== Your objective ==
What follows is a block of records; restate each one word for word.

+++ Records supplied

DFT results

## CdLiNaSiS2Se2 [P1, No. 1]
r²SCAN results
lowest optical phonon at the zone centre (negative if imaginary): 57.54 cm⁻¹
mean electronic relative permittivity: 4.572
long-wavelength refractive index (mean over directions): 2.138

## ZrTiZn [P4/mmm]
SevenNet-l3i5 (machine-learned potential) results
lowest optical phonon at the zone centre (negative if imaginary): 77.66 cm⁻¹

## InAl3P3Sb [Pmm2], -3% biaxial strain in the (001) plane
r²SCAN results
lowest optical phonon at the zone centre (negative if imaginary): 64.13 cm⁻¹

## ordered AlSCl0.5Br0.5 [Cm, No. 8], (010) in-plane biaxial strain of +2.4%, no out-of-plane cell relaxation
r2SCAN+D3(BJ) results
lowest optical phonon at the zone centre (negative if imaginary): 51.93 cm⁻¹

## ordered MgHf0.5Zr1.5In3 [I4mm, No. 107], P = 3 GPa
PET-OMAD-S (machine-learned potential) results
lowest optical phonon at the zone centre (negative if imaginary): 53.43 cm⁻¹

## AlGaInN3 [P3m1, No. 156]
PET-OMAD-S (machine-learned potential) results
lowest optical phonon at the zone centre (negative if imaginary): 88.59 cm⁻¹

## Cd4SnSe5 [I-4, No. 82], biaxial ε∥ = +1%, (001) plane
GGA-PBEsol results
lowest optical phonon at the zone centre (negative if imaginary): 37.19 cm⁻¹
mean electronic relative permittivity: 8.329
long-wavelength refractive index (mean over directions): 2.886

## Mg5S3Se2 [I-4m2]
PET-OMat-S (machine-learned potential) results
lowest optical phonon at the zone centre (negative if imaginary): 58.59 cm⁻¹

## TaRuFe4 [F-43m]
MACE-MPA-0 (machine-learned potential) results
lowest optical phonon at the zone centre (negative if imaginary): 97.71 cm⁻¹

## ordered In0.8Ga0.2As [Imm2, No. 44]
GGA-PBEsol results
lowest optical phonon at the zone centre (negative if imaginary): 44.47 cm⁻¹
mean lattice thermal conductivity at 300 K: 13.42 W/(m K)
mean lattice thermal conductivity at 300 K with a single isotope of each element: 13.45 W/(m K)

## zinc orthotitanate [Fd-3m, No. 227]
r²SCAN results
lowest optical phonon at the zone centre (negative if imaginary): 107.6 cm⁻¹
mean lattice thermal conductivity at 300 K: 9.609 W/(m K)
mean lattice thermal conductivity at 300 K with a single isotope of each element: 9.723 W/(m K)

## Bi3AsS3Te3 [Pm]
rVV10 results
lowest optical phonon at the zone centre (negative if imaginary): -130.2 cm⁻¹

Computed values

Q: What does r²SCAN+rVV10 give for a (001)-oriented silver gallium ditelluride surface (space group P-4m2, no. 115) (outermost layer a half-occupied layer of Ag, subsurface Te)?
A: The outward shift δz of outer Ag atoms with respect to mid-slab is -1.23 Å.

Q: What does r²SCAN give for the (001) surface of HoFe2Ge2 (space group I4/mmm) (ending in half a plane of Ho over Ge)?
A: The outward shift δz of outer Ho atoms with respect to mid-slab is -0.38 Å.

Q: What does r²SCAN give for the (010) surface of TlP5 (space group Pmc21) (ending in Tl over P)?
A: The outward shift δz of outer Tl atoms with respect to mid-slab is -0.10 Å.

Q: What does r²SCAN give for a (010)-oriented CrMgCa2N4 surface (space group Pmn2_1, no. 31) (outermost layer Ca2N2, subsurface MgCr)?
A: The outward shift δz of outer N atoms with respect to mid-slab is -0.06 Å and the outward shift δz of outer Ca atoms with respect to mid-slab is -0.11 Å.

Q: What does r²SCAN+U give for a (010)-oriented LMP surface (space group Cmcm, no. 63) (outermost layer a half-occupied layer of O, subsurface Li)?
A: The outward shift δz of outer O atoms with respect to mid-slab is -0.09 Å.

Task: estimate the r²SCAN result for the (013) surface of La5N4F (space group Immm) (ending in half a plane of F over La).
Answer: outward shift δz of outer F atoms with respect to mid-slab -0.28 Å

Task: estimate the r²SCAN result for a (110)-oriented Hg2AgBS4 surface (space group Pmn2_1, no. 31) (outermost layer BS, subsurface S).
Answer: outward shift δz of outer S atoms with respect to mid-slab 0.07 Å and outward shift δz of outer B atoms with respect to mid-slab -0.63 Å

Q: What does r²SCAN+rVV10 give for a (10-11)-oriented beta-BiKSe2 surface (outermost layer a half-occupied layer of Bi, subsurface Se)?
A: The outward shift δz of outer Bi atoms with respect to mid-slab is -0.35 Å.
Computed values

compound	symmetry	system	theory	result
CdZnSSe	Pmm2	-	r2SCAN	V/N 23.9 Å^3/atom
SnGe2N4	R3m	+2.4% shear strain between [1-100] and [11-20]	HSE06@PBE	computed smallest direct gap 2.104 eV
TiWSi4	F222	-	MACE-MPA-0 (machine-learned potential)	isotropic shear modulus μ (Hill approximation) 143.9 GPa; modulus of elasticity (Hill average) 353.0 GPa; isotropic Poisson ratio (VRH) 0.226; polycrystalline longitudinal elastic wave velocity vl 7.644 km s⁻¹; polycrystalline transverse sound velocity 4.546 km s⁻¹; Debye temperature ΘD from the average sound velocity 626.7 K
cubic SnOS	P213, no. 198	-	MACE-MPA-0 (machine-learned potential)	V/N 16.0 Å^3/atom
monoclinic NbTa5N3	Cm, no. 8	+2% biaxial strain parallel to (001)	MACE-MPA-0 (machine-learned potential)	V/N 13.9 Å^3/atom
monoclinic ZrHfGe2O8	Pm, no. 6	at the lattice parameters of HfZrTi2O8	PBE	average nearest-neighbor distance ⟨dNN⟩ 1.895 Å; average distance from the Ge site to its 5 nearest neighbors 1.880 Å
PbNb2O6	R3	+1% biaxial strain in the (0001) plane	PBEsol	total energy per atom referenced to zero strain 1.420 meV atom⁻¹; avg. in-plane stress (+ = tension) 2.066 GPa
trigonal Hg2CdSeTe2	P3m1, no. 156	-	Stillinger-Weber (force field)	bulk elastic modulus 46 GPa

++++++

== Solved exercise ==
DFT results

## CdLiNaSiS2Se2 [P1, No. 1]
r²SCAN results
lowest optical phonon at the zone centre (negative if imaginary): 57.54 cm⁻¹
mean electronic relative permittivity: 4.572
long-wavelength refractive index (mean over directions): 2.138

## ZrTiZn [P4/mmm]
SevenNet-l3i5 (machine-learned potential) results
lowest optical phonon at the zone centre (negative if imaginary): 77.66 cm⁻¹

## InAl3P3Sb [Pmm2], -3% biaxial strain in the (001) plane
r²SCAN results
lowest optical phonon at the zone centre (negative if imaginary): 64.13 cm⁻¹

## ordered AlSCl0.5Br0.5 [Cm, No. 8], (010) in-plane biaxial strain of +2.4%, no out-of-plane cell relaxation
r2SCAN+D3(BJ) results
lowest optical phonon at the zone centre (negative if imaginary): 51.93 cm⁻¹

## ordered MgHf0.5Zr1.5In3 [I4mm, No. 107], P = 3 GPa
PET-OMAD-S (machine-learned potential) results
lowest optical phonon at the zone centre (negative if imaginary): 53.43 cm⁻¹

## AlGaInN3 [P3m1, No. 156]
PET-OMAD-S (machine-learned potential) results
lowest optical phonon at the zone centre (negative if imaginary): 88.59 cm⁻¹

## Cd4SnSe5 [I-4, No. 82], biaxial ε∥ = +1%, (001) plane
GGA-PBEsol results
lowest optical phonon at the zone centre (negative if imaginary): 37.19 cm⁻¹
mean electronic relative permittivity: 8.329
long-wavelength refractive index (mean over directions): 2.886

## Mg5S3Se2 [I-4m2]
PET-OMat-S (machine-learned potential) results
lowest optical phonon at the zone centre (negative if imaginary): 58.59 cm⁻¹

## TaRuFe4 [F-43m]
MACE-MPA-0 (machine-learned potential) results
lowest optical phonon at the zone centre (negative if imaginary): 97.71 cm⁻¹

## ordered In0.8Ga0.2As [Imm2, No. 44]
GGA-PBEsol results
lowest optical phonon at the zone centre (negative if imaginary): 44.47 cm⁻¹
mean lattice thermal conductivity at 300 K: 13.42 W/(m K)
mean lattice thermal conductivity at 300 K with a single isotope of each element: 13.45 W/(m K)

## zinc orthotitanate [Fd-3m, No. 227]
r²SCAN results
lowest optical phonon at the zone centre (negative if imaginary): 107.6 cm⁻¹
mean lattice thermal conductivity at 300 K: 9.609 W/(m K)
mean lattice thermal conductivity at 300 K with a single isotope of each element: 9.723 W/(m K)

## Bi3AsS3Te3 [Pm]
rVV10 results
lowest optical phonon at the zone centre (negative if imaginary): -130.2 cm⁻¹

Computed values

Q: What does r²SCAN+rVV10 give for a (001)-oriented silver gallium ditelluride surface (space group P-4m2, no. 115) (outermost layer a half-occupied layer of Ag, subsurface Te)?
A: The outward shift δz of outer Ag atoms with respect to mid-slab is -1.23 Å.

Q: What does r²SCAN give for the (001) surface of HoFe2Ge2 (space group I4/mmm) (ending in half a plane of Ho over Ge)?
A: The outward shift δz of outer Ho atoms with respect to mid-slab is -0.38 Å.

Q: What does r²SCAN give for the (010) surface of TlP5 (space group Pmc21) (ending in Tl over P)?
A: The outward shift δz of outer Tl atoms with respect to mid-slab is -0.10 Å.

Q: What does r²SCAN give for a (010)-oriented CrMgCa2N4 surface (space group Pmn2_1, no. 31) (outermost layer Ca2N2, subsurface MgCr)?
A: The outward shift δz of outer N atoms with respect to mid-slab is -0.06 Å and the outward shift δz of outer Ca atoms with respect to mid-slab is -0.11 Å.

Q: What does r²SCAN+U give for a (010)-oriented LMP surface (space group Cmcm, no. 63) (outermost layer a half-occupied layer of O, subsurface Li)?
A: The outward shift δz of outer O atoms with respect to mid-slab is -0.09 Å.

Task: estimate the r²SCAN result for the (013) surface of La5N4F (space group Immm) (ending in half a plane of F over La).
Answer: outward shift δz of outer F atoms with respect to mid-slab -0.28 Å

Task: estimate the r²SCAN result for a (110)-oriented Hg2AgBS4 surface (space group Pmn2_1, no. 31) (outermost layer BS, subsurface S).
Answer: outward shift δz of outer S atoms with respect to mid-slab 0.07 Å and outward shift δz of outer B atoms with respect to mid-slab -0.63 Å

Q: What does r²SCAN+rVV10 give for a (10-11)-oriented beta-BiKSe2 surface (outermost layer a half-occupied layer of Bi, subsurface Se)?
A: The outward shift δz of outer Bi atoms with respect to mid-slab is -0.35 Å.
Computed values

compound	symmetry	system	theory	result
CdZnSSe	Pmm2	-	r2SCAN	V/N 23.9 Å^3/atom
SnGe2N4	R3m	+2.4% shear strain between [1-100] and [11-20]	HSE06@PBE	computed smallest direct gap 2.104 eV
TiWSi4	F222	-	MACE-MPA-0 (machine-learned potential)	isotropic shear modulus μ (Hill approximation) 143.9 GPa; modulus of elasticity (Hill average) 353.0 GPa; isotropic Poisson ratio (VRH) 0.226; polycrystalline longitudinal elastic wave velocity vl 7.644 km s⁻¹; polycrystalline transverse sound velocity 4.546 km s⁻¹; Debye temperature ΘD from the average sound velocity 626.7 K
cubic SnOS	P213, no. 198	-	MACE-MPA-0 (machine-learned potential)	V/N 16.0 Å^3/atom
monoclinic NbTa5N3	Cm, no. 8	+2% biaxial strain parallel to (001)	MACE-MPA-0 (machine-learned potential)	V/N 13.9 Å^3/atom
monoclinic ZrHfGe2O8	Pm, no. 6	at the lattice parameters of HfZrTi2O8	PBE	average nearest-neighbor distance ⟨dNN⟩ 1.895 Å; average distance from the Ge site to its 5 nearest neighbors 1.880 Å
PbNb2O6	R3	+1% biaxial strain in the (0001) plane	PBEsol	total energy per atom referenced to zero strain 1.420 meV atom⁻¹; avg. in-plane stress (+ = tension) 2.066 GPa
trigonal Hg2CdSeTe2	P3m1, no. 156	-	Stillinger-Weber (force field)	bulk elastic modulus 46 GPa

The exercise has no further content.